▸ **WHAT TO PRODUCE**: Which lines of the entries contain the string "rank"? Please find them and copy them.

▸ **RECORDS SUPPLIED**:
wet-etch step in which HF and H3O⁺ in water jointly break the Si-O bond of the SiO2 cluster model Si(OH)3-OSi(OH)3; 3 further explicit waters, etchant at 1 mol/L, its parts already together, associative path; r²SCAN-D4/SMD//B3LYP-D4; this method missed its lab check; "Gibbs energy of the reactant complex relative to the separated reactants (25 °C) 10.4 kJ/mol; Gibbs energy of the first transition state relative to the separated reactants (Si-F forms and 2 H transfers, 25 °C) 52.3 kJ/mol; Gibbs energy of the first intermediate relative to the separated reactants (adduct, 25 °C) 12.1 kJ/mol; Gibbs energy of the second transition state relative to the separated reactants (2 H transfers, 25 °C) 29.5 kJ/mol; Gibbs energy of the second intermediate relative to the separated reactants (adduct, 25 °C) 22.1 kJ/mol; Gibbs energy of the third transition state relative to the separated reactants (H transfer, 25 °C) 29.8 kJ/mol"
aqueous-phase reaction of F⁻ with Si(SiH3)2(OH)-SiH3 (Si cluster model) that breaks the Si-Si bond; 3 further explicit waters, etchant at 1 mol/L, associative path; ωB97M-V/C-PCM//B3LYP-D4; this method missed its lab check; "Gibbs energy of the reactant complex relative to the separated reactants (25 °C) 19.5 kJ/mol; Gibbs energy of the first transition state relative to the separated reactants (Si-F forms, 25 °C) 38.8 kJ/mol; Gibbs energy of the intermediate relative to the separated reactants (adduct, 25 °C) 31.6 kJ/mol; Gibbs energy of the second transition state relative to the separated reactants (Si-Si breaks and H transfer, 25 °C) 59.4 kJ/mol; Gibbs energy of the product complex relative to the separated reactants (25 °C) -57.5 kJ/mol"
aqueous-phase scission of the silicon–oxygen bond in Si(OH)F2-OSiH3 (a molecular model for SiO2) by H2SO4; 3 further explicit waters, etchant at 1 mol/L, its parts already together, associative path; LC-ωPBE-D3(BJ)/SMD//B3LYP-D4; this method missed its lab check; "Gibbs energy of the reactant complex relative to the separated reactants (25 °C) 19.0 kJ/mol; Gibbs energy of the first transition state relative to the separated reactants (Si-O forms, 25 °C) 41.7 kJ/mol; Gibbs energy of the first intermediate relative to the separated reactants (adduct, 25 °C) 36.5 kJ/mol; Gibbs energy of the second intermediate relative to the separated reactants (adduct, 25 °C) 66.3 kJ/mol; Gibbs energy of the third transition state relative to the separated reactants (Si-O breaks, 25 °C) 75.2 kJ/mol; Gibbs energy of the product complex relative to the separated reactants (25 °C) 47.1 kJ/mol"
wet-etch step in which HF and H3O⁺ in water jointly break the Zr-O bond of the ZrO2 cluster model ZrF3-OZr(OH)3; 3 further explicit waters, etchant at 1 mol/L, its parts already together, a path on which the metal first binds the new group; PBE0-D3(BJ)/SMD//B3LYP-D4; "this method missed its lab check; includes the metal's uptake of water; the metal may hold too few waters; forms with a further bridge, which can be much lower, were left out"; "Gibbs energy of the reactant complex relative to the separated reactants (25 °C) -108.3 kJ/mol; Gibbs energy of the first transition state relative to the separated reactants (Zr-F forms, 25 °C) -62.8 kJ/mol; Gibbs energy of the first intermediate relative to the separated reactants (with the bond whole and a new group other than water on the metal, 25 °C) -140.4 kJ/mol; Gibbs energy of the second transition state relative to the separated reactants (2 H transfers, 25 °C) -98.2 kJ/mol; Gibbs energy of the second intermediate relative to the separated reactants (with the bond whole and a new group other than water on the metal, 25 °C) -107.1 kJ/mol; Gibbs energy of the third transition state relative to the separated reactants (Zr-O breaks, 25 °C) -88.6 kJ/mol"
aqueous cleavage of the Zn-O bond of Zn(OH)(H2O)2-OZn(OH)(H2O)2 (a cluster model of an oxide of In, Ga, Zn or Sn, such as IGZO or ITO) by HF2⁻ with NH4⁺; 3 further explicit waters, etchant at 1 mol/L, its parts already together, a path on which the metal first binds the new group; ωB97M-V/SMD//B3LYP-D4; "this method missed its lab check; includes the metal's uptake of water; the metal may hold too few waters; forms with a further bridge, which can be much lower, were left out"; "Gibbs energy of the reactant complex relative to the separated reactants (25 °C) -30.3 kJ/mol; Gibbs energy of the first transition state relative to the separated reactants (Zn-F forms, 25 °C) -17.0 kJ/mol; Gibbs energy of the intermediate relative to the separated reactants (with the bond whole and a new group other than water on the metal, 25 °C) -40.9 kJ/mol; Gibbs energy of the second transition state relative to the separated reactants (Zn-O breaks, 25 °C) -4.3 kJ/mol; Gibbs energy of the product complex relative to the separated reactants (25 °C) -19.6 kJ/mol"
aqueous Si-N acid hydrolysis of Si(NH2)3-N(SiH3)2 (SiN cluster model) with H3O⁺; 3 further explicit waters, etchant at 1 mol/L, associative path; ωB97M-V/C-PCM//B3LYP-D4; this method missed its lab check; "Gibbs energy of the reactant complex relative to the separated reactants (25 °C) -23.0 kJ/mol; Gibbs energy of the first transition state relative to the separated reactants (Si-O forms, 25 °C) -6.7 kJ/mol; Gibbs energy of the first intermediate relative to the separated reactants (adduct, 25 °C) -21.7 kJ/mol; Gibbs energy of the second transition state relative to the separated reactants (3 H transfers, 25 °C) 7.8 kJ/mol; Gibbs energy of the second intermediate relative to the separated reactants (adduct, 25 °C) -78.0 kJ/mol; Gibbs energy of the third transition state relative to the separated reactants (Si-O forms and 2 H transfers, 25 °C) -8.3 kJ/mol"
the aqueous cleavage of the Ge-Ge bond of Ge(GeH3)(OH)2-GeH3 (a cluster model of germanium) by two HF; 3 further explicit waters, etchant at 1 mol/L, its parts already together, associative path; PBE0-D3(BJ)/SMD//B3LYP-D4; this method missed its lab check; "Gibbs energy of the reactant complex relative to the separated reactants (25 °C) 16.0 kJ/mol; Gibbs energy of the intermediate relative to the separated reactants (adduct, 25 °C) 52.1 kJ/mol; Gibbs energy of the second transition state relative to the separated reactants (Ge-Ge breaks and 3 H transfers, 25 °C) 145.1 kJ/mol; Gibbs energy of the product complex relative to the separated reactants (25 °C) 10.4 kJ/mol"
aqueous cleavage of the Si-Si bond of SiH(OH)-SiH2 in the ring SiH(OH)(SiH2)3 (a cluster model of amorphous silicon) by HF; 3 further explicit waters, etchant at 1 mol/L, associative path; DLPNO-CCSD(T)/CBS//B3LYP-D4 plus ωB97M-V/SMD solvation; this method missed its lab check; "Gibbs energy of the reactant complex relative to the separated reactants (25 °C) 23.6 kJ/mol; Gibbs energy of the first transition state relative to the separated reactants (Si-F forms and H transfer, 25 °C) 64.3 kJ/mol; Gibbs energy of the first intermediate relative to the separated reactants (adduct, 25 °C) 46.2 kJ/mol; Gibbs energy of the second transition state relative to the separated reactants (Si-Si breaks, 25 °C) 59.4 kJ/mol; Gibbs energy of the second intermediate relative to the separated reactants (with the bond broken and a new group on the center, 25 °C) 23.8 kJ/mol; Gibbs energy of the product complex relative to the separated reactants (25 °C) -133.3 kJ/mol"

--

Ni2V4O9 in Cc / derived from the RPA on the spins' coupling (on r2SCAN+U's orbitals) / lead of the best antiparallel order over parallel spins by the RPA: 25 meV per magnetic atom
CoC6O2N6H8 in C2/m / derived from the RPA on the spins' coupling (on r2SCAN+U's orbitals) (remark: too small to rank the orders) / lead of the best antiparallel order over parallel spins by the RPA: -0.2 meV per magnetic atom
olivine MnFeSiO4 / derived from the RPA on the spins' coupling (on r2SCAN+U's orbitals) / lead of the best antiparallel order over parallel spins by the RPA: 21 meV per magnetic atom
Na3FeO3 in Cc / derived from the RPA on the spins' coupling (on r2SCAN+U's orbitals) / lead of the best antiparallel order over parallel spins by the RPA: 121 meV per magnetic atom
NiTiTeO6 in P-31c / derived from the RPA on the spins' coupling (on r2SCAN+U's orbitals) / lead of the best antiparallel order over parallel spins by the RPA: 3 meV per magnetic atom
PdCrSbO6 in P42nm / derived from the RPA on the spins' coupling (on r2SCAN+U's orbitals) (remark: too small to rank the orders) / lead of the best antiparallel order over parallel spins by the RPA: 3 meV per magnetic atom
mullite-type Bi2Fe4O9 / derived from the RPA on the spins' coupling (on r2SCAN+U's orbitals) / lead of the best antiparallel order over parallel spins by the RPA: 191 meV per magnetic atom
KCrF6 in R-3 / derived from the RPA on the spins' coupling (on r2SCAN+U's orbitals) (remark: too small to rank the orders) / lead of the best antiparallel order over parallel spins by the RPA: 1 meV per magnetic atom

---

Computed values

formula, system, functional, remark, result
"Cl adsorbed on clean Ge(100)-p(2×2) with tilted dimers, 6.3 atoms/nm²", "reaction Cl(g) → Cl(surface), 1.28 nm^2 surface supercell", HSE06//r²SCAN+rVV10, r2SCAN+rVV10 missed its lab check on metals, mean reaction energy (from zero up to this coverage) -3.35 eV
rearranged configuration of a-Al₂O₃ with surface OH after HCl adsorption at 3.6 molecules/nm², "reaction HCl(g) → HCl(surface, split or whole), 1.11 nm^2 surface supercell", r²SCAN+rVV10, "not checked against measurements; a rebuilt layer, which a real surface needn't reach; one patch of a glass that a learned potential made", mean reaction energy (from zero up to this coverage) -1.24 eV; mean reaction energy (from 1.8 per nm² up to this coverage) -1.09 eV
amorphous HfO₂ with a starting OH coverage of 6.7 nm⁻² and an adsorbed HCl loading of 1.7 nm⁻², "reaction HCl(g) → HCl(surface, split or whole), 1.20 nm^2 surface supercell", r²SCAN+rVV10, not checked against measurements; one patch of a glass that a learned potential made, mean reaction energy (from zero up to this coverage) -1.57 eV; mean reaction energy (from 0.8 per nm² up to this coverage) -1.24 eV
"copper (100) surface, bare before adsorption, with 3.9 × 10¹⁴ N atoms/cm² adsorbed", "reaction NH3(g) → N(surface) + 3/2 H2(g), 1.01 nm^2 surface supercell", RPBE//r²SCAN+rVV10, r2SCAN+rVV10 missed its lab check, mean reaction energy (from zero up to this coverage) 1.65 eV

▸ **YOUR SOLUTION**:
CoC6O2N6H8 in C2/m / derived from the RPA on the spins' coupling (on r2SCAN+U's orbitals) (remark: too small to rank the orders) / lead of the best antiparallel order over parallel spins by the RPA: -0.2 meV per magnetic atom
PdCrSbO6 in P42nm / derived from the RPA on the spins' coupling (on r2SCAN+U's orbitals) (remark: too small to rank the orders) / lead of the best antiparallel order over parallel spins by the RPA: 3 meV per magnetic atom
KCrF6 in R-3 / derived from the RPA on the spins' coupling (on r2SCAN+U's orbitals) (remark: too small to rank the orders) / lead of the best antiparallel order over parallel spins by the RPA: 1 meV per magnetic atom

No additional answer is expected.